What the task asks: Scan the records and identify every line in which the string "interacting" occurs, then return those lines.

Items from a dataset:
::::
Within PET-MAD-S 1.6 (machine-learned potential), orthorhombic Be2Cd3SSe4 (space group Imm2) is found to have a Hill shear modulus of 25.50 GPa, a Hill Young's modulus EH of 66.59 GPa, a νH of 0.306, a longitudinal acoustic velocity (polycrystalline average) of 4.229 km s⁻¹, a polycrystalline transverse sound velocity of 2.237 km s⁻¹ and a Debye temperature from elastic constants of 262.1 K.
monoclinic Ge6Si3Sn (space group Cm) was studied in PET-OMAD-S (machine-learned potential), where its Hill shear modulus equals 39.10 GPa, its Hill Young's modulus EH equals 98.17 GPa, its highest zone-center phonon frequency of the computed cell equals 386.4 cm⁻¹, its energy of mixing ΔE_mix (reference states: SnGe9 and SnSi9, both in space group Imm2) equals 12.66 meV/atom, its νH equals 0.255 and its theoretical Vickers hardness (Hv, empirical model) equals 5.905 GPa.
rhombohedral AlB2FeO6 (space group R-3) was studied in PET-OMat-S (machine-learned potential) (remark: not the ground state), where its Hill shear modulus equals 114.3 GPa, its Hill Young's modulus EH equals 286.3 GPa, its elastic constant C11 equals 436.5 GPa, its elastic constant C12 equals 136.9 GPa, its elastic constant C13 equals 86.26 GPa and its elastic constant C33 equals 289.7 GPa.
orthorhombic AlAs2Ga4Sb3 (space group Imm2) was studied in PET-OMat-S (machine-learned potential), where its Hill shear modulus equals 31.62 GPa, its Hill Young's modulus EH equals 78.27 GPa, its νH equals 0.238, its theoretical Vickers hardness (Hv, empirical model) equals 4.774 GPa, its longitudinal acoustic velocity (polycrystalline average) equals 4.298 km s⁻¹ and its polycrystalline transverse sound velocity equals 2.521 km s⁻¹.
monoclinic CdHg3SSe2Te (space group Cm) was studied in Stillinger-Weber (force field), where its Hill shear modulus equals 21.04 GPa, its Hill Young's modulus EH equals 55.69 GPa, its highest zone-center phonon frequency of the computed cell equals 334.1 cm⁻¹, its energy of mixing ΔE_mix (reference states: Cd4SSe2Te and Hg4SSe2Te, both in space group I-42m) equals -0.317 meV/atom, its νH equals 0.323 and its longitudinal acoustic velocity (polycrystalline average) equals 3.278 km s⁻¹.
Zr3ON (space group R-3) was studied in SevenNet-l3i5 (machine-learned potential), where its Hill shear modulus equals 73.17 GPa, its Hill Young's modulus EH equals 197.2 GPa, its elastic constant C11 equals 292.3 GPa, its elastic constant C12 equals 145.6 GPa, its elastic constant C13 equals 182.6 GPa and its elastic constant C33 equals 357.9 GPa.
monoclinic CdCu2S3SiTe (space group Cm) was studied in MACE-MPA-0+D3(BJ) (machine-learned potential), where its Hill shear modulus equals 21.13 GPa, its Hill Young's modulus EH equals 57.50 GPa, its highest zone-center phonon frequency of the computed cell equals 460.7 cm⁻¹, its energy of mixing ΔE_mix (reference states: Cu2CdSiS4 and Cu2CdSiTe4, both in space group I-42m) equals 33.60 meV/atom, its νH equals 0.361 and its longitudinal acoustic velocity (polycrystalline average) equals 4.449 km s⁻¹.
rhombohedral K2O6SnTe (space group R3) was studied in PBEsol, where its Hill shear modulus equals 31.99 GPa, its Hill Young's modulus EH equals 82.93 GPa, its elastic constant C11 equals 160.3 GPa, its elastic constant C12 equals 78.02 GPa and its elastic constant C13 equals 26.15 GPa.
tetragonal Cr2La2O3Se2 (space group I4/mmm) was studied in PET-OMat-S (machine-learned potential) (remark: not the ground state), where its Hill shear modulus equals 22.01 GPa, its Hill Young's modulus EH equals 59.98 GPa, its elastic constant C11 equals 181.7 GPa, its elastic constant C12 equals 63.70 GPa, its elastic constant C13 equals 43.21 GPa and its elastic constant C33 equals 71.37 GPa.
cubic ZrRu2Ge (zirconium ruthenium germanide) (space group Fm-3m) was studied in PET-OMAD-S (machine-learned potential), where its Hill shear modulus equals 102.7 GPa, its Hill Young's modulus EH equals 265.6 GPa, its elastic constant C11 equals 373.5 GPa, its elastic constant C12 equals 134.3 GPa, its elastic constant C44 equals 92.78 GPa and its νH equals 0.293.
AlCoRuNi (space group Pmmm) was studied in r²SCAN (remark: doubtful), where its Hill shear modulus equals 104.1 GPa, its Hill Young's modulus EH equals 266.3 GPa, its νH equals 0.278, its longitudinal acoustic velocity (polycrystalline average) equals 6.398 km s⁻¹, its polycrystalline transverse sound velocity equals 3.546 km s⁻¹ and its Debye temperature from elastic constants equals 509.3 K.
monoclinic Na2O4SbY (space group P2/m) was studied in SevenNet-l3i5 (machine-learned potential), where its Hill shear modulus equals 38.71 GPa, its Hill Young's modulus EH equals 98.69 GPa, its νH equals 0.275, its longitudinal acoustic velocity (polycrystalline average) equals 5.192 km s⁻¹, its polycrystalline transverse sound velocity equals 2.894 km s⁻¹ and its Debye temperature from elastic constants equals 394.4 K.
Within SevenNet-0 (machine-learned potential), rhombohedral NaLuBi2O6 (sodium lutetium bismuth oxide) (space group R3) is found to have a Hill shear modulus of 36.16 GPa, a Hill Young's modulus EH of 94.64 GPa, an elastic constant C11 of 150.7 GPa, an elastic constant C12 of 72.74 GPa, an elastic constant C13 of 55.12 GPa and an elastic constant C33 of 98.90 GPa.
Within PET-MAD-S 1.6 (machine-learned potential), hexagonal SrCu2Si (strontium copper silicide) (space group P63/mmc) is found to have a Hill shear modulus of 38.02 GPa, a Hill Young's modulus EH of 96.84 GPa, an elastic constant C11 of 174.5 GPa, an elastic constant C12 of 47.68 GPa, an elastic constant C13 of 25.60 GPa and an elastic constant C33 of 114.2 GPa.
Within PBEsol, monoclinic Li3Ag2AuF6 (lithium silver gold fluoride) (space group C2/m) is found to have a Hill shear modulus of 21.13 GPa, a Hill Young's modulus EH of 57.15 GPa, a νH of 0.352, a longitudinal acoustic velocity (polycrystalline average) of 3.799 km s⁻¹ and a polycrystalline transverse sound velocity of 1.813 km s⁻¹.
Within SevenNet-l3i5 (machine-learned potential), W3Cr (space group Fm-3m) is found to have a Hill shear modulus of 62.73 GPa, a Hill Young's modulus EH of 176.4 GPa, an elastic constant C11 of 362.8 GPa, an elastic constant C12 of 288.7 GPa, an elastic constant C44 of 89.31 GPa and a νH of 0.406.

Calculated properties

We ran r2SCAN ΔSCF on r2SCAN+rVV10 geometries on a Ge atom (in F3Ge; bonded to 3 F, and to Cu of the surface) of reacted GeF4 (split into F3Ge (on Cu) and F (on Cu)) on clean Cu(111) (at a coverage of 1.14/nm²) (remark: not checked against measurements; a 3p hole stands in for the 3d one; other products may be lower) and found that its core-level Ge 3d5/2 binding-energy shift (relative to Ge bonded to 4 F in gaseous GeF4, after adding the adsorbate-free surface's work function) is -5.76 eV, its initial-state part of the Ge 3d5/2 shift (relative to Ge bonded to 4 F in gaseous GeF4, after adding the adsorbate-free surface's work function) is -2.19 eV and its final-state (screening) part of the Ge 3d5/2 shift (relative to Ge bonded to 4 F in gaseous GeF4, after adding the adsorbate-free surface's work function) is -3.57 eV.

Simulation summary

## tetragonal Al$_3$Ti (I4/mmm), Pd incorporated on the Ti sublattice, element-rich limits at μ$_i$ = μ$_i$(pure element) or where a vacancy formation energy reaches zero, other compounds neglected
RPBE on r2SCAN geometries results
remark: not checked against measurements
solution energy (Ti-rich, Pd from bulk Pd): 0.28 eV
solution energy (Al-rich, Pd from bulk Pd): -1.27 eV

## bond cleavage in Ti(C$_6$H$_6$)$_2$* to yield Ti(C$_6$H$_6$)* and C$_6$H$_6$* on the Si-terminated TiSi(210) slab (bulk cell with b < c < a)
r2SCAN+rVV10//rev-vdW-DF2 results
remark: the same calculation in rev-vdW-DF2 missed its lab check; DFT didn't follow the whole path
activation barrier from the adsorbed reactant: 0.60 eV
energy of the transition state relative to the gas-phase reactant: -0.49 eV

## hcp-Ru STGB (10$\bar{1}$3)[1$\bar{2}$10] with H solute, 1 solute atom per 0.67 nm²
DFT-PBEsol results
remark: only its sign in r2SCAN was checked against measurements
Rice-Wang change in the work of separation per solute atom (negative if embrittling) (solute at its most stable site on either fracture surface): -0.58 eV

## corundum (Al$_2$O$_3$), Mg incorporated on the Al sublattice paired with a H interstitial defect, charge +1, spin 1/2, about C1 symmetry, nucleus: O with 4 Al at 1.87 to 2.03 Å, 2.46 Å from the atom with the most spin
hybrid DFT (HSE06) results
remark: this charge is never the stable one
net p spin on the atom (in its PAW sphere): 0.113 electrons

## hydroxyl-covered monoclinic HfO$_2$($\bar{1}$11) with OH densities of 2.3 nm⁻² (terminal) and 2.3 nm⁻² (bridging), Cl atom (in Cl5Si2; bonded to Si, and to Hf of the surface; one of 2 alike) of the adsorbed product of the step O-H* + Si2Cl6 → O-Si(SiCl3)Cl2* + HCl (SiCl3 = trichlorosilyl), surface concentration Γ = 0.76 nm⁻²
HSE06 ΔSCF on r2SCAN+rVV10 geometries results
remark: not checked against measurements; the product may have lower forms
core-level Cl 2p3/2 binding-energy shift (relative to Cl bonded to Si in gaseous Si2Cl6): -2.42 eV

## solid Sn3(Me)6S3, molecular solid, SG P43212, 4 f.u./primitive cell
rev-vdW-DF2 results
mean Sn-S bond length: 2.463 Å
mean Sn-C bond length: 2.162 Å
shortest intermolecular S-H contact: 2.75 Å
shortest intermolecular H-H contact: 2.16 Å
shortest intermolecular S-C contact: 3.45 Å
shortest intermolecular Sn-S contact: 3.39 Å

## tBuSH adsorbed on bare Cu(111), adsorbed as the whole molecule, 1.14 per square nanometre
rev-vdW-DF2 results
remark: the same calculation in r2SCAN+rVV10 missed its lab check
adsorption energy (negative if bound): -0.83 eV

## one Rh atom on an ideal, vacancy-free GaS ML membrane (freestanding)
HSE06+rVV10 on r2SCAN+rVV10 geometries results
remark: not checked against measurements; may not be converged; a trap on the path costs more to leave
barrier to pass through the sheet from where it lands: 0.34 eV

## slab model of the tetragonal Hf$_{0.5}$Zr$_{0.5}$O$_2$ (100) surface (P42/nmc, free-standing, 8 cation layers), cations ordered in alternating Hf and Zr planes, 3 H$_2$O added to each face of the 37 Å² surface cell, Miller indices for a 3.6 × 3.6 × 5.2 Å cell
LDA on r2SCAN+rVV10 geometries results
remark: not checked against measurements
energy of the crystal that it was cut from relative to the bulk monoclinic (P21/c) phase: 84.5 meV per cation

## neutral F atom interacting with a neutral La atom in vacuum, lowest electronic state found, positive when La carries the partial positive charge
scalar-relativistic r2SCAN results
dipole moment (1.2 Å apart): -1.95 D
dipole moment (1.3 Å apart): -2.16 D
dipole moment (1.4 Å apart): -1.95 D
dipole moment (1.5 Å apart): -1.48 D
dipole moment (1.6 Å apart): -0.85 D

## the gas-phase ion-pair formation e⁻ + Si(NH2)(NMe2)2 → Si(NH2)(NMe2)⁺ + NMe2⁻ + e⁻
r2SCAN-D4//ωB97X-D3(BJ) results
remark: not checked against measurements
thermochemical threshold energy at 0 K: 9.13 eV

## single Pt atom on free-standing graphene with a six-atom vacancy (one ring removed) whose 6 edge atoms are each terminated by one F, saddle-point geometry for through-sheet diffusion
r2SCAN+rVV10 results
distance from the sheet's mid-plane: 1.57 Å
Bader charge of Pt: 0.28 e
Hirshfeld moment of Pt: 0.00 μB
net spin moment: 0 μB
shortest Pt-C distance: 1.95 Å
deformation energy of the sheet: 3.10 eV

## neutral He atom interacting with a neutral S atom in vacuum, lowest state found, referenced to the free atoms
scalar-relativistic PBE0 results
remark: not checked against measurements
interaction energy (2 Å apart): 0.529 eV
interaction energy (2.2 Å apart): 0.261 eV
interaction energy (2.4 Å apart): 0.124 eV
interaction energy (2.6 Å apart): 0.056 eV
interaction energy (2.8 Å apart): 0.023 eV

## crystalline InGaZnO$_4$ (R3m) at a substitutional Ti doping level of 1.4×10²¹/cm³ (Ga-site fraction 11.1%), crystal with separate Ga and Zn layers, neutral dopants in a periodic supercell, undoped r2SCAN lattice parameters, without SOC
HSE06 on r2SCAN geometries results
remark: not checked against measurements
Fermi level above the conduction band edge (undoped host with as many electrons in jellium): 1.374 eV

## gaseous Mo(PF3)3, name: tris(trifluorophosphine)molybdenum
binary-encounter-Bethe (BEB) theory on Hartree-Fock orbitals with an ωB97M-V threshold results
remark: not checked against measurements; Hartree-Fock's electronic state may differ from DFT's
peak total electron-impact ionization cross section: 20.3 Å²
electron energy at the peak of the ionization cross section: 103 eV

## amorphous SiOCN (hydrogen content 11 at.%, cell composition Si$_{40}$O$_{40}$N$_{18}$C$_{10}$H$_{14}$), one CO molecule, most favorable site in one cell, center to nearest glass atom 3.15 Å before insertion, shortest contact after insertion 2.95 Å for O–H
r2SCAN+rVV10 results
remark: not checked against measurements; the glass is a bond-switching model; for the intact gas, which may also react with the glass
solution energy (from the free gas, negative if bound): -0.38 eV
zero-point correction to the solution energy: 0.02 eV

## an interstitial N2 molecule in amorphous In-Ga-Zn oxide (In:Ga:Zn = 3:2:1), at a site beside a void where it rests at charge 0 as an N2 molecule, with N bonded to no metal, and N bonded to no metal, Fermi level at the conduction band minimum, against N2 gas
HISS results
remark: a learned potential made the glass; not checked against measurements; without dispersion; one site in one model
formation energy (charge 0): 0.51 eV

## amorphous InGaZnO$_4$, O atom (neighbours Zn at 1.87 Å (which has 4 O), Zn at 1.92 Å (4 O), Zn at 1.94 Å (4 O), Zn at 2.14 Å (5 O); 2.47 Å from the defect) at interstitial H (charge -1; as H on metal; nearest metals Zn at 1.7 Å, Zn at 1.7 Å, Zn at 2.6 Å, Zn at 2.8 Å and Zn at 3.3 Å)
DFT (r2SCAN) results
remark: such values missed their lab check; a learned potential made the glass; usually not the lowest form at this charge; includes a lasting rearrangement of the glass
quadrupole coupling C_Q of ¹⁷O: 2.89 MHz
field-gradient asymmetry η: 0.23

## the gas-phase dissociative ionization e⁻ + RuCl(OH) → Ru(OH)⁺ + Cl + 2 e⁻
CCSD(T)//ωB97X-D3(BJ) results
remark: not checked against measurements
thermochemical threshold energy at 0 K: 11.90 eV

## α-Si$_3$N$_4$, Ir incorporated on the Si sublattice, 6c site, 4-fold coordinated by nitrogen, average site–N distance 1.74 Å
hybrid DFT (HSE06) results
distance from the Ir atom to its nearest neighbour, N (charge +1): 1.83 Å
displacement of the Ir atom from the lattice site (charge +1): 0.34 Å
distance from the Ir atom to its nearest neighbour, N (charge 0): 1.86 Å
displacement of the Ir atom from the lattice site (charge 0): 0.36 Å
distance from the Ir atom to its nearest neighbour, N (charge -1): 1.87 Å
displacement of the Ir atom from the lattice site (charge -1): 0.42 Å

## neutral Os atom interacting with a neutral Pt atom in vacuum, lowest state found, referenced to the free atoms
scalar-relativistic r2SCAN results
remark: not checked against measurements; lacks spin-orbit coupling, which matters here
interaction energy (1.1 Å apart): 188.5 eV
interaction energy (1.2 Å apart): 114.8 eV
interaction energy (1.3 Å apart): 69.17 eV
interaction energy (1.4 Å apart): 41.00 eV
interaction energy (1.5 Å apart): 23.60 eV
interaction energy (1.6 Å apart): 12.89 eV

## *HCHO → *CH$_2$ + *O over Rh(111)
r2SCAN+rVV10//rev-vdW-DF2 results
remark: the same calculation in rev-vdW-DF2 missed its lab check; the slab's lower magnetic state isn't used
activation barrier from the adsorbed reactant: 1.14 eV
energy of the transition state relative to the gas-phase reactant: -0.25 eV

## fluorinated bixbyite In$_2$O$_3$(111), F areal density 3.4 × 10¹⁴ cm⁻², reaction In* + 3 F* + 3 H2(g) → In vacancy + InH3(g) + 3 HF(g) at a top In atom (originally bonded to 3 O and 3 F), lateral cell area of 1.78 nm²
rev-vdW-DF2//r2SCAN+rVV10 results
remark: r2SCAN+rVV10 missed its lab check on which materials etch
overall reaction energy per atom removed: 6.80 eV

## B_Ti in C49-TiSi$_2$(021) (Si termination, site depth 4.2 Å), axes a < c < b, B relaxes off the site
r2SCAN+rVV10 on rescaled rev-vdW-DF2 geometries results
remark: the same calculation in rev-vdW-DF2 missed its lab check on pure metals; the real surface would probably be partly covered by its own adatoms; metastable, as a structure with a displaced host atom lies lower
substitution energy (B taken from gaseous BH3 minus 3/2 H2, Ti returned to solid Ti): 3.67 eV

## α-cristobalite SiO2(101) with 4.9 single silanols per nm², Cl atom (in BCl2; bonded to B; one of 2 alike) of the adsorbed product of the step O-H* + BCl3 → O-BCl2* + HCl, coverage 0.61 per nm²
r2SCAN ΔSCF on r2SCAN+rVV10 geometries results
remark: its lab check passed, but had no case like this; the product may have lower forms
core-level Cl 2p3/2 binding energy (from the vacuum level of the adsorbate-free surface, calibrated to one measured line): 205.93 eV

## MoOCl⁻ + NH$_2$ channel of dissociative attachment to MoOCl(NH$_2$) in the gas phase
B2GP-PLYP-D3(BJ)//ωB97X-D3(BJ) results
remark: not checked against measurements; a ground state's spin is unsure
thermochemical threshold energy at 0 K: 2.29 eV

## interstitial H near the interface of amorphous Al2O3 on amorphous In3GaZn2O8, 5.8 Å into the amorphous Al2O3 from interface 1, bonded to 1 O at charge +1, bonded to 2 Al at charge -1
hybrid DFT (HSE06) results
remark: one site in one model; one charge is only metastable; its depth differs with its charge; this method missed its lab check; includes rebonding
mass-weighted displacement ΔQ between the charge states (+1/0): 6.7 amu^½ Å

## single P-for-Al substitution 4.1 Å under the mixed Al–Co termination of CoAl(110)
rev-vdW-DF2 results
height of P above the clean surface's top atoms: -4.14 Å
displacement of P from the lattice site: 0.01 Å
distance from P to the nearest Co: 2.30 Å
Bader charge of P: -0.44 e
largest displacement of a host atom: 0.14 Å

## antiparallel BL PtSe$_2$ in the AbC AcB → AbC BaC sliding transition, under -2% biaxial strain, stacking listed bottom to top, anions in uppercase
r2SCAN+rVV10 results
remark: this method missed its lab check
width of a shear domain wall (Frenkel-Kontorova model): 3.28 nm

## amorphous ternary oxide containing gallium and zinc in a mole ratio of 1 to 2, Ga atom (neighbours O at 1.86, 1.88 and 1.94 Å; nearest metal Zn at 3.17 Å; 1.72 Å from the defect) with the most spin in its sphere at an O vacancy (charge +1; the missing O was bonded to 2 Ga and 2 Zn; nearest metals Ga at 1.7 Å, Zn at 2.4 Å, Zn at 2.7 Å, Ga at 2.9 Å and Zn at 3.3 Å)
LAK on r2SCAN geometries results
remark: not checked against measurements; a learned potential made the glass; it may ionize in a larger cell; the isotropic part lacks core polarization; this form is never the stable one in HSE06
isotropic ⁶⁹Ga hyperfine coupling: 3832 MHz
principal ⁶⁹Ga hyperfine value (smallest in size): 3753 MHz
principal ⁶⁹Ga hyperfine value (middle in size): 3755 MHz
principal ⁶⁹Ga hyperfine value (largest in size): 3987 MHz

## clean W(110), ordered monolayer of the alcohol C4H10O (R-OH → RO* + ½ H2, R = butyl), areal density 3.54 nm⁻², 1-molecule supercell
rev-vdW-DF2 results
remark: this kind of calculation missed its lab check; such tilts were far too large
tilt of the tails from the surface normal: 66 degrees

## an isolated pair of neutral Hg and Bi atoms, lowest electronic state found, relative to the separate atoms
scalar-relativistic r2SCAN results
remark: not checked against measurements
interaction energy (1 Å apart): 429.6 eV
interaction energy (1.1 Å apart): 276.5 eV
::::
Task answer:
## neutral F atom interacting with a neutral La atom in vacuum, lowest electronic state found, positive when La carries the partial positive charge
## neutral He atom interacting with a neutral S atom in vacuum, lowest state found, referenced to the free atoms
## neutral Os atom interacting with a neutral Pt atom in vacuum, lowest state found, referenced to the free atoms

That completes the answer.